§ **YOUR TASK**:
Go through the data below and return each line where the string "points" appears.

-- Opening Marker --

Within 0.02 Å its space group is Cmce, and its cell of 4 atoms has these vectors in Å, which fix x, y and z: a₁ = (3.3875, -2.0858, 0.0000); a₂ = (3.3875, 2.0858, 0.0000); a₃ = (0.0000, 0.0000, 8.6722). Each atom's number in VASP's tables for this cell (a supercell has its own), its site and its fractional coordinates are:

```
  1 Br1   0.85500 0.14500 0.11668
  2 Br1   0.64500 0.35500 0.61668
  3 Br1   0.14500 0.85500 0.88332
  4 Br1   0.35500 0.64500 0.38332
```

| Site | Atoms in the cell | Neighbours (within 1.2 times either atom's nearest, as they are or scaled by covalent radii, with no atom but hydrogen between; a cation among anions lists only those) |
| --- | --- | --- |
| Br1 | 4 | 1 Br at 2.36 Å |

The main mesh makes the crystal repeat after at least 47.4 Å, with 1008 k-points. On it r²SCAN-L's least direct gap is 1.51 eV. VASP's susceptibility, in 10⁻⁶ cm³ per mole of cells, and its tensors, in ppm, are:

```
Approximate magnetic susceptibility, vGv (10^-6 cm^3/mole)
     1        -45.429165          0.000000          0.000000
     2          0.000000        -68.207052         -0.000000
     3          0.000000          0.000000        -80.223008

CSA tensor (J. Mason, Solid State Nucl. Magn. Reson. 2, 285 (1993))
  for chemical shielding  (including the isotropic core contribution)
  BDIR labels direction of applied magnetic field (i.e. B0)
  For BDIR==1, B0 along x-axis, etc.
  Induced field listed along cartesian directions for each BDIR
 ------------------------------------------------------------------------------------------
                 EXCLUDING G=0 CONTRIBUTION              INCLUDING G=0 CONTRIBUTION
 ------------------------------------------------------------------------------------------
  ion  BDIR            X           Y           Z                X           Y           Z
          (   iso_shield        span        skew ) (   iso_shield        span        skew )
 ------------------------------------------------------------------------------------------
    1     1     593.0209     -0.0000      0.0000         600.9011     -0.0000      0.0000
          2      -0.0000   1103.0732    686.4334          -0.0000   1113.7331    686.4334
          3      -0.0000    639.5679   1883.3291          -0.0000    639.5679   1895.6469
          (    1193.1411   1669.4459      0.8432 ) (    1203.4271   1673.4753      0.8397 )
    2     1     593.0209     -0.0000      0.0000         600.9011     -0.0000      0.0000
          2      -0.0000   1103.0732   -686.4334          -0.0000   1113.7331   -686.4334
          3       0.0000   -639.5679   1883.3291           0.0000   -639.5679   1895.6469
          (    1193.1411   1669.4459      0.8432 ) (    1203.4271   1673.4753      0.8397 )
    3     1     593.0209     -0.0000      0.0000         600.9011     -0.0000      0.0000
          2      -0.0000   1103.0732    686.4334          -0.0000   1113.7331    686.4334
          3      -0.0000    639.5679   1883.3291          -0.0000    639.5679   1895.6469
          (    1193.1411   1669.4459      0.8432 ) (    1203.4271   1673.4753      0.8397 )
    4     1     593.0209     -0.0000      0.0000         600.9011     -0.0000      0.0000
          2      -0.0000   1103.0732   -686.4334          -0.0000   1113.7331   -686.4334
          3       0.0000   -639.5679   1883.3291           0.0000   -639.5679   1895.6469
          (    1193.1411   1669.4459      0.8432 ) (    1203.4271   1673.4753      0.8397 )
```

The susceptibility's mean is -64.6. For a cell of 122.5 Å³ that is -0.876×10⁻⁶ by volume, so the sample's own field adds −(8π/3) × (-0.876) = 7.34 ppm. Atom 1's tensor without that term has the diagonal 593.02, 1103.07, 1883.33, whose mean is 1193.14. With the term, and averaged over like atoms, Br1 has 1200.48 ppm. Like atoms differ by at most 0.00 ppm before they are averaged.

| Site | σ₁₁ | σ₂₂ | σ₃₃ | Isotropic |
| --- | --- | --- | --- | --- |
| Br1 | 598.2 | 732.0 | 2271.2 | 1200.5 |

The coarser mesh makes the crystal repeat after at least 33.9 Å, with 360 k-points. On it r²SCAN-L's least direct gap is 1.54 eV. VASP's susceptibility, in 10⁻⁶ cm³ per mole of cells, and its tensors, in ppm, are:

```
Approximate magnetic susceptibility, vGv (10^-6 cm^3/mole)
     1        -45.043501          0.000000          0.000000
     2          0.000000        -68.198430          0.000000
     3          0.000000          0.000000        -80.221291

CSA tensor (J. Mason, Solid State Nucl. Magn. Reson. 2, 285 (1993))
  for chemical shielding  (including the isotropic core contribution)
  BDIR labels direction of applied magnetic field (i.e. B0)
  For BDIR==1, B0 along x-axis, etc.
  Induced field listed along cartesian directions for each BDIR
 ------------------------------------------------------------------------------------------
                 EXCLUDING G=0 CONTRIBUTION              INCLUDING G=0 CONTRIBUTION
 ------------------------------------------------------------------------------------------
  ion  BDIR            X           Y           Z                X           Y           Z
          (   iso_shield        span        skew ) (   iso_shield        span        skew )
 ------------------------------------------------------------------------------------------
    1     1     592.9735     -0.0000     -0.0000         600.8005     -0.0000     -0.0000
          2      -0.0000   1103.1150    686.5632          -0.0000   1113.7726    686.5632
          3       0.0000    639.5552   1883.3044           0.0000    639.5552   1895.6225
          (    1193.1310   1669.5355      0.8431 ) (    1203.3985   1673.6177      0.8397 )
    2     1     592.9735      0.0000      0.0000         600.8005      0.0000      0.0000
          2      -0.0000   1103.1150   -686.5632          -0.0000   1113.7726   -686.5632
          3      -0.0000   -639.5552   1883.3044          -0.0000   -639.5552   1895.6225
          (    1193.1310   1669.5355      0.8431 ) (    1203.3985   1673.6177      0.8397 )
    3     1     592.9735     -0.0000     -0.0000         600.8005     -0.0000     -0.0000
          2      -0.0000   1103.1150    686.5632          -0.0000   1113.7726    686.5632
          3       0.0000    639.5552   1883.3044           0.0000    639.5552   1895.6225
          (    1193.1310   1669.5355      0.8431 ) (    1203.3985   1673.6177      0.8397 )
    4     1     592.9735      0.0000      0.0000         600.8005      0.0000      0.0000
          2      -0.0000   1103.1150   -686.5632          -0.0000   1113.7726   -686.5632
          3      -0.0000   -639.5552   1883.3044          -0.0000   -639.5552   1895.6225
          (    1193.1310   1669.5355      0.8431 ) (    1203.3985   1673.6177      0.8397 )
```

The susceptibility's mean is -64.5. For a cell of 122.5 Å³ that is -0.874×10⁻⁶ by volume, so the sample's own field adds −(8π/3) × (-0.874) = 7.32 ppm. Atom 1's tensor without that term has the diagonal 592.97, 1103.12, 1883.30, whose mean is 1193.13. With the term, and averaged over like atoms, Br1 has 1200.45 ppm. Like atoms differ by at most 0.00 ppm before they are averaged.

| Site | σ₁₁ | σ₂₂ | σ₃₃ | Isotropic |
| --- | --- | --- | --- | --- |
| Br1 | 598.1 | 732.0 | 2271.3 | 1200.5 |

| Site | Atoms | Isotropic shielding (ppm) | Span (ppm) | Skew |
| --- | --- | --- | --- | --- |
| Br1 | 4 | 1200.5 ± <0.1 | 1673.1 ± 0.1 | +0.84 |

### Shifts

Ti's mean shielding in TiBr4 is -1224.7 ppm, so Ti1 has a shift of -1224.7 − (-1341.8) = +117.1 ppm. The others follow in the same way.

| Element | Reference | Its mean shielding (ppm) |
| --- | --- | --- |
| Ti | TiBr4 | -1224.7 |
| Br | TiBr4 | 756.6 |
| Sn | SnBr4 | 2532.7 |
| Pb | PbBr2 | 8253.0 |

| Phase | Site | Reference | Shift (ppm) |
| --- | --- | --- | --- |
| F1-10 | Ti1 | TiBr4 | +117.1 ± 9.4 |
| F1-10 | Ti2 | TiBr4 | +118.7 ± 7.0 |
| F1-10 | Ti3 | TiBr4 | +117.8 ± 6.1 |
| F1-10 | Ti4 | TiBr4 | +122.4 ± 7.8 |
| F1-10 | Ti5 | TiBr4 | +122.1 ± 9.7 |
| F1-10 | Ti6 | TiBr4 | +113.8 ± 11.3 |
| F1-1 | Ti1 | TiBr4 | +123.6 ± 0.3 |
| F1-1 | Ti2 | TiBr4 | +124.5 ± 0.6 |
| F1-10 | Br1 | TiBr4 | -1136.8 ± 52.7 |
| F1-10 | Br2 | TiBr4 | -1175.8 ± 58.2 |
| F1-10 | Br3 | TiBr4 | +112.6 ± 4.3 |
| F1-10 | Br4 | TiBr4 | +128.4 ± 22.8 |
| F1-10 | Br5 | TiBr4 | +130.1 ± 21.6 |
| F1-10 | Br6 | TiBr4 | +108.8 ± 17.0 |
| F1-10 | Br7 | TiBr4 | +112.3 ± 15.2 |
| F1-10 | Br8 | TiBr4 | -389.9 ± 74.3 |
| F1-10 | Br9 | TiBr4 | +117.0 ± 3.9 |
| F1-10 | Br10 | TiBr4 | +143.9 ± 4.9 |
| F1-10 | Br11 | TiBr4 | +122.8 ± 20.4 |
| F1-10 | Br12 | TiBr4 | -1153.7 ± 43.1 |
| F1-10 | Br13 | TiBr4 | +138.4 ± 18.4 |
| F1-10 | Br14 | TiBr4 | -1129.3 ± 49.0 |
| F1-10 | Br15 | TiBr4 | -417.3 ± 96.2 |
| F1-10 | Br16 | TiBr4 | +113.2 ± 25.3 |
| F1-10 | Br17 | TiBr4 | +91.5 ± 8.8 |
| F1-10 | Br18 | TiBr4 | +132.5 ± 6.0 |
| F1-10 | Br19 | TiBr4 | -1141.2 ± 48.1 |
| F1-10 | Br20 | TiBr4 | +90.1 ± 3.4 |
| F1-10 | Br21 | TiBr4 | -362.1 ± 82.2 |
| F1-10 | Br22 | TiBr4 | +97.8 ± 4.1 |
| F1-10 | Br23 | TiBr4 | +126.3 ± 17.6 |
| F1-10 | Br24 | TiBr4 | -1144.5 ± 34.6 |
| F1-10 | Br25 | TiBr4 | -1201.0 ± 52.8 |
| F1-10 | Br26 | TiBr4 | +126.0 ± 18.4 |
| F1-10 | Br27 | TiBr4 | +109.9 ± 16.0 |
| F1-10 | Br28 | TiBr4 | +122.3 ± 13.7 |
| F1-10 | Br29 | TiBr4 | +126.0 ± 7.8 |
| F1-10 | Br30 | TiBr4 | +90.7 ± 2.4 |
| F1-10 | Br31 | TiBr4 | -1130.3 ± 26.5 |
| F1-10 | Br32 | TiBr4 | +119.8 ± 13.2 |
| F1-10 | Br33 | TiBr4 | +119.5 ± 9.6 |
| F1-10 | Br34 | TiBr4 | -367.4 ± 70.4 |
| F1-10 | Br35 | TiBr4 | +120.4 ± 13.5 |
| F1-10 | Br36 | TiBr4 | +116.8 ± 17.7 |
| F1-1 | Br1 | TiBr4 | +127.6 ± 0.7 |
| F1-1 | Br2 | TiBr4 | +115.8 ± 1.2 |
| F1-1 | Br3 | TiBr4 | -1184.5 ± 8.2 |
| F1-1 | Br4 | TiBr4 | +112.8 ± 2.9 |
| F1-1 | Br5 | TiBr4 | +121.7 ± 1.1 |
| F1-1 | Br6 | TiBr4 | +116.7 ± 0.9 |
| F1-1 | Br7 | TiBr4 | -349.4 ± 8.5 |
| F1-1 | Br8 | TiBr4 | -1181.5 ± 8.2 |
| F1-1 | Br9 | TiBr4 | +106.1 ± 2.2 |
| TiBr4 | Br1 | TiBr4 | -632.3 ± 0.3 |
| TiBr4 | Br2 | TiBr4 | +632.3 ± 0.3 |
| SnBr4 | Br1 | TiBr4 | -1134.3 ± 12.0 |
| SnBr4 | Br2 | TiBr4 | -1144.2 ± 11.1 |
| SnBr4 | Br3 | TiBr4 | -1131.0 ± 12.9 |
| SnBr4 | Br4 | TiBr4 | -1142.4 ± 11.6 |
| PbBr2 | Br1 | TiBr4 | -1408.6 ± 1.1 |
| PbBr2 | Br2 | TiBr4 | -1279.8 ± 6.8 |
| Br2 | Br1 | TiBr4 | -443.9 ± 0.5 |
| F1-10 | Sn1 | SnBr4 | +7.3 ± 17.5 |
| F1-10 | Sn2 | SnBr4 | +7.9 ± 16.9 |
| F1-1 | Sn1 | SnBr4 | +8.8 ± 2.5 |
| F1-10 | Pb1 | PbBr2 | +2142.5 ± 27.1 |
| F1-1 | Pb1 | PbBr2 | +2143.9 ± 0.6 |

### Pictures

The isotropic NMR lines of Ti6Sn2PbBr36 (F1) and of its competing phases, as fast spinning would leave them, in r²SCAN-L. Areas follow the numbers of atoms. The widths are only for drawing, and quadrupolar shifts and broadening are left out.

The lines of a powder of Ti6Sn2PbBr36 (F1-10) at rest, from the shieldings' anisotropy alone. Thick lines are the sums, and thin ones single sites. Quadrupolar and dipolar broadening are left out.

Each is the whole time from the start to the converged result. Like runs can differ several times over from one machine to another.

```
```

## Field gradients at the nuclei of Ti6Sn2PbBr36, polymorph F1

A nucleus with a spin above 1/2 isn't spherical, so its energy depends on its direction in the gradient of the electric field at its site. That gradient is a traceless tensor, zero at a cubic site, and comes mostly from the atom's own p and d electrons close to the nucleus. It is therefore a sensitive mark of how a site is bonded. Its principal values are ordered so that |Vxx| ≤ |Vyy| ≤ |Vzz|, and it is described by Vzz and the asymmetry η = |Vxx − Vyy|/|Vzz|. The sign of Vzz means little where η is near 1.

VASP finds the tensor from the all-electron density that the PAW method rebuilds inside each atom. The structures are held as they were relaxed in r²SCAN+rVV10, and the dispersion term, which hardly touches the density, is left out here. Each run is made in r²SCAN and again in LAK, a meta-GGA of another design, and the difference is the error bar. Each functional has its own zero of total energy, so the two energies can't be compared. The bar shows how far a value hangs on the functional, and leaves out the error of the structure, vibrations and spin–orbit coupling. Like atoms' values are averaged. A gradient under 0.005×10²¹ V/m² is within the numerical noise, and gets no η or coupling.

-- Closing Marker --

§ **ANSWER TO THIS PROBLEM**:
The main mesh makes the crystal repeat after at least 47.4 Å, with 1008 k-points. On it r²SCAN-L's least direct gap is 1.51 eV. VASP's susceptibility, in 10⁻⁶ cm³ per mole of cells, and its tensors, in ppm, are:
The coarser mesh makes the crystal repeat after at least 33.9 Å, with 360 k-points. On it r²SCAN-L's least direct gap is 1.54 eV. VASP's susceptibility, in 10⁻⁶ cm³ per mole of cells, and its tensors, in ppm, are:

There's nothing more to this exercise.